(Task item): Provide the entries once more, identical in every word.

[[ Task data open ]]

Simulation summary

r²SCAN+U predicts that NaNiIrF6 (P-31c) has a computed E_gap of 2.9 eV.
hybrid DFT (HSE06) gives GeK3Te3 (C2/c, no. 15) a computed E_gap of 1.9 eV.
hybrid DFT (HSE06) predicts that Zr3SiSe3 (I4132) has a computed E_gap of 0.0 eV.
DFT (r2SCAN) predicts that BiGeSr4 (C2/c, no. 15) has a computed E_gap of 0.0 eV.
GW (G0W0@r²SCAN) predicts that AlGa3N4 (Pm, no. 6) has a computed E_gap of 4.1 eV. When Al0.25Ga0.75N (alloy) is measured, the optical gap is 4.2 eV (film, nanostructure, 10 K, approximate absorption edge, waveguide layer in GaN quantum dot heterostructure, photoluminescence excitation).
hybrid DFT (HSE06) gives ZnBeI4 (I222) a computed E_gap of 4.1 eV.
hybrid DFT (HSE06) predicts that RbCa2PuCl8 (P2/m) has a computed E_gap of 3.6 eV.
hybrid DFT (HSE06) predicts that Mg30FeVO32 (P4/mmm) has a computed E_gap of 3.2 eV.
hybrid DFT (HSE06) predicts that Na2MoO2F4·H2O (P212121, no. 19) has a computed E_gap of 5.3 eV.
hybrid DFT (HSE06) predicts that Cl5I2K2Pu2 (I4/mmm, no. 139) has a computed E_gap of 0.0 eV.
hybrid DFT (HSE06) gives CeK3O9U2 (P3m1, no. 156) a computed E_gap of 2.8 eV.
DFT (r2SCAN) predicts that RbPtOsO6 (Imma) has a computed E_gap of 0.0 eV.
DFT (r2SCAN) gives N2SeTh2 (P63/mmc, no. 194) a computed E_gap of 1.7 eV.
hybrid DFT (HSE06) gives Tl2AgScCl6 (R-3) a computed E_gap of 4.6 eV.
r²SCAN+rVV10 gives AlSbSe3 (Cmc21, no. 36) a computed E_gap of 1.6 eV.
hybrid DFT (HSE06) predicts that BiScS3 (P21/m) has a computed E_gap of 1.8 eV.
hybrid DFT (HSE06) gives ZnBeSe2 (Pmc21) a computed E_gap of 3.5 eV.
r²SCAN+rVV10 predicts that BaHNa (P4/nmm, no. 129) has a computed E_gap of 0.0 eV.
r²SCAN+U gives BiCu6O8 (Fm-3m, no. 225) a computed E_gap of 0.0 eV.
hybrid DFT (HSE06) gives ClLa6N3S4 (Pnma, no. 62) a computed E_gap of 2.1 eV.
GW (G0W0@r²SCAN) gives F2NaO2V (P21, no. 4) a computed E_gap of 4.6 eV.
hybrid DFT (HSE06) gives Br6Cs2RhTl (Fm-3m, no. 225) a computed E_gap of 2.1 eV.
hybrid DFT (HSE06) predicts that Ag2RbS4V (Ama2, no. 40) has a computed E_gap of 1.9 eV.
hybrid DFT (HSE06) gives Ag8SSe2 (Cm, no. 8) a computed E_gap of 0.5 eV.
DFT (r2SCAN) predicts that ScAg4Sn (P6/mmm) has a computed E_gap of 0.0 eV.
hybrid DFT (HSE06) predicts that HgRb2Se4Sn (I-42m, no. 121) has a computed E_gap of 2.4 eV.
r²SCAN+rVV10 gives C8H12CdCl2N6O6 (P-1, no. 2) a computed E_gap of 3.2 eV.
hybrid DFT (HSE06) gives Ca2MnRuO6 (C2/m) a computed E_gap of 1.1 eV.
DFT (r2SCAN) predicts that RhPt6Al (P4/mmm) has a computed E_gap of 0.0 eV.
hybrid DFT (HSE06) predicts that NaGd2F7 (R-3m) has a computed E_gap of 8.9 eV.
hybrid DFT (HSE06) predicts that LiS4TaTl2 (C2, no. 5) has a computed E_gap of 2.5 eV.
hybrid DFT (HSE06) gives BaCaSn (P4/nmm, no. 129) a computed E_gap of 0.6 eV.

[[ Task data closed ]]

(Result of this task):
Simulation summary

r²SCAN+U predicts that NaNiIrF6 (P-31c) has a computed E_gap of 2.9 eV.
hybrid DFT (HSE06) gives GeK3Te3 (C2/c, no. 15) a computed E_gap of 1.9 eV.
hybrid DFT (HSE06) predicts that Zr3SiSe3 (I4132) has a computed E_gap of 0.0 eV.
DFT (r2SCAN) predicts that BiGeSr4 (C2/c, no. 15) has a computed E_gap of 0.0 eV.
GW (G0W0@r²SCAN) predicts that AlGa3N4 (Pm, no. 6) has a computed E_gap of 4.1 eV. When Al0.25Ga0.75N (alloy) is measured, the optical gap is 4.2 eV (film, nanostructure, 10 K, approximate absorption edge, waveguide layer in GaN quantum dot heterostructure, photoluminescence excitation).
hybrid DFT (HSE06) gives ZnBeI4 (I222) a computed E_gap of 4.1 eV.
hybrid DFT (HSE06) predicts that RbCa2PuCl8 (P2/m) has a computed E_gap of 3.6 eV.
hybrid DFT (HSE06) predicts that Mg30FeVO32 (P4/mmm) has a computed E_gap of 3.2 eV.
hybrid DFT (HSE06) predicts that Na2MoO2F4·H2O (P212121, no. 19) has a computed E_gap of 5.3 eV.
hybrid DFT (HSE06) predicts that Cl5I2K2Pu2 (I4/mmm, no. 139) has a computed E_gap of 0.0 eV.
hybrid DFT (HSE06) gives CeK3O9U2 (P3m1, no. 156) a computed E_gap of 2.8 eV.
DFT (r2SCAN) predicts that RbPtOsO6 (Imma) has a computed E_gap of 0.0 eV.
DFT (r2SCAN) gives N2SeTh2 (P63/mmc, no. 194) a computed E_gap of 1.7 eV.
hybrid DFT (HSE06) gives Tl2AgScCl6 (R-3) a computed E_gap of 4.6 eV.
r²SCAN+rVV10 gives AlSbSe3 (Cmc21, no. 36) a computed E_gap of 1.6 eV.
hybrid DFT (HSE06) predicts that BiScS3 (P21/m) has a computed E_gap of 1.8 eV.
hybrid DFT (HSE06) gives ZnBeSe2 (Pmc21) a computed E_gap of 3.5 eV.
r²SCAN+rVV10 predicts that BaHNa (P4/nmm, no. 129) has a computed E_gap of 0.0 eV.
r²SCAN+U gives BiCu6O8 (Fm-3m, no. 225) a computed E_gap of 0.0 eV.
hybrid DFT (HSE06) gives ClLa6N3S4 (Pnma, no. 62) a computed E_gap of 2.1 eV.
GW (G0W0@r²SCAN) gives F2NaO2V (P21, no. 4) a computed E_gap of 4.6 eV.
hybrid DFT (HSE06) gives Br6Cs2RhTl (Fm-3m, no. 225) a computed E_gap of 2.1 eV.
hybrid DFT (HSE06) predicts that Ag2RbS4V (Ama2, no. 40) has a computed E_gap of 1.9 eV.
hybrid DFT (HSE06) gives Ag8SSe2 (Cm, no. 8) a computed E_gap of 0.5 eV.
DFT (r2SCAN) predicts that ScAg4Sn (P6/mmm) has a computed E_gap of 0.0 eV.
hybrid DFT (HSE06) predicts that HgRb2Se4Sn (I-42m, no. 121) has a computed E_gap of 2.4 eV.
r²SCAN+rVV10 gives C8H12CdCl2N6O6 (P-1, no. 2) a computed E_gap of 3.2 eV.
hybrid DFT (HSE06) gives Ca2MnRuO6 (C2/m) a computed E_gap of 1.1 eV.
DFT (r2SCAN) predicts that RhPt6Al (P4/mmm) has a computed E_gap of 0.0 eV.
hybrid DFT (HSE06) predicts that NaGd2F7 (R-3m) has a computed E_gap of 8.9 eV.
hybrid DFT (HSE06) predicts that LiS4TaTl2 (C2, no. 5) has a computed E_gap of 2.5 eV.
hybrid DFT (HSE06) gives BaCaSn (P4/nmm, no. 129) a computed E_gap of 0.6 eV.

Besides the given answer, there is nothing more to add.